#### [Action item]
All lines from the one with "is 0.44 N/m." to the end of the data: return those exactly, and only those.

══ Dataset entries

Task: estimate the ML-r²SCAN result for the (110) surface plane of ScH2 (scandium dihydride) in #225.
Answer: tensile surface stress τ averaged over in-plane directions 0.67 N/m

Q: What does ML-r²SCAN+U give for the (010) surface of Sc2Ge2O7 in P-1?
A: The tensile surface stress τ averaged over in-plane directions is 1.64 N/m.

Q: What does ML-r²SCAN give for the (11-1) surface of Cr4Sn3AsO16 in C2/c?
A: The tensile surface stress τ averaged over in-plane directions is 0.90 N/m.

Task: estimate the ML-r²SCAN result for the (001) surface plane of Ti4YN5 in #1.
Answer: tensile surface stress τ averaged over in-plane directions 2.26 N/m

Task: estimate the ML-r²SCAN result for the (0001) surface plane of La6B5N in #167.
Answer: tensile surface stress τ averaged over in-plane directions 0.48 N/m

Task: estimate the ML-r²SCAN result for the (11-22) surface plane of Sc2LaO4I in #152.
Answer: tensile surface stress τ averaged over in-plane directions 0.98 N/m

Task: estimate the ML-r²SCAN result for the (101) surface plane of Ga2Ru2Ca in #139.
Answer: tensile surface stress τ averaged over in-plane directions 0.97 N/m

Q: What does ML-r²SCAN give for the (11-1) surface of Ba2Pd(PO4)2 in C2/m?
A: The tensile surface stress τ averaged over in-plane directions is 0.27 N/m.

Q: What does ML-r²SCAN give for the (110) surface plane of Au2CuPt in #123?
A: The tensile surface stress τ averaged over in-plane directions is 2.48 N/m.

Q: What does ML-r²SCAN give for the (001) surface plane of Au3Ni2La4 in #10?
A: The tensile surface stress τ averaged over in-plane directions is 0.44 N/m.

Q: What does ML-r²SCAN give for the (10-11) surface plane of ScHfN2 in #166?
A: The tensile surface stress τ averaged over in-plane directions is 0.21 N/m.

Q: What does ML-r²SCAN give for the (111) surface plane of FeZrSi in #62?
A: The tensile surface stress τ averaged over in-plane directions is 1.08 N/m.

Task: estimate the ML-r²SCAN result for the (311) surface of LaCo4Ag in F-43m.
Answer: tensile surface stress τ averaged over in-plane directions 1.38 N/m

Q: What does ML-r²SCAN give for the (001) surface plane of Al2In3Ge4 in #12?
A: The tensile surface stress τ averaged over in-plane directions is 0.56 N/m.

Task: estimate the ML-r²SCAN result for the (001) surface plane of Sn7AgNi16V7Sr2 in #63.
Answer: tensile surface stress τ averaged over in-plane directions 0.93 N/m

Q: What does ML-r²SCAN+rVV10 give for the (110) surface plane of CdMgSe2 in #31?
A: The tensile surface stress τ averaged over in-plane directions is 0.17 N/m.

════

#### [Task response]
A: The tensile surface stress τ averaged over in-plane directions is 0.44 N/m.

Q: What does ML-r²SCAN give for the (10-11) surface plane of ScHfN2 in #166?
A: The tensile surface stress τ averaged over in-plane directions is 0.21 N/m.

Q: What does ML-r²SCAN give for the (111) surface plane of FeZrSi in #62?
A: The tensile surface stress τ averaged over in-plane directions is 1.08 N/m.

Task: estimate the ML-r²SCAN result for the (311) surface of LaCo4Ag in F-43m.
Answer: tensile surface stress τ averaged over in-plane directions 1.38 N/m

Q: What does ML-r²SCAN give for the (001) surface plane of Al2In3Ge4 in #12?
A: The tensile surface stress τ averaged over in-plane directions is 0.56 N/m.

Task: estimate the ML-r²SCAN result for the (001) surface plane of Sn7AgNi16V7Sr2 in #63.
Answer: tensile surface stress τ averaged over in-plane directions 0.93 N/m

Q: What does ML-r²SCAN+rVV10 give for the (110) surface plane of CdMgSe2 in #31?
A: The tensile surface stress τ averaged over in-plane directions is 0.17 N/m.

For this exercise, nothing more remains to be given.